Exercise aim: Would you return the full listing exactly, with nothing altered?

Provided data:
* trigonal Si2SnC (space group P31m, trigonal): r²SCAN volume per atom 17.4 Å³ per atom
* monoclinic In3Ga3P2Sb4 (space group Cm, monoclinic): PBE+D3(BJ) (remark: doubtful: it includes the strain energy of another functional's geometry) ΔEf -0.10 eV/atom
* monoclinic ordered PtSi0.75Ge0.25 (space group Pm, monoclinic): PBE (remark: doubtful: it includes the strain energy of another functional's geometry) enthalpy of mixing ΔH_mix from the Pnma end members PtSi and PtGe 5.454 meV/atom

Solved problem:
* trigonal Si2SnC (space group P31m, trigonal): r²SCAN volume per atom 17.4 Å³ per atom
* monoclinic In3Ga3P2Sb4 (space group Cm, monoclinic): PBE+D3(BJ) (remark: doubtful: it includes the strain energy of another functional's geometry) ΔEf -0.10 eV/atom
* monoclinic ordered PtSi0.75Ge0.25 (space group Pm, monoclinic): PBE (remark: doubtful: it includes the strain energy of another functional's geometry) enthalpy of mixing ΔH_mix from the Pnma end members PtSi and PtGe 5.454 meV/atom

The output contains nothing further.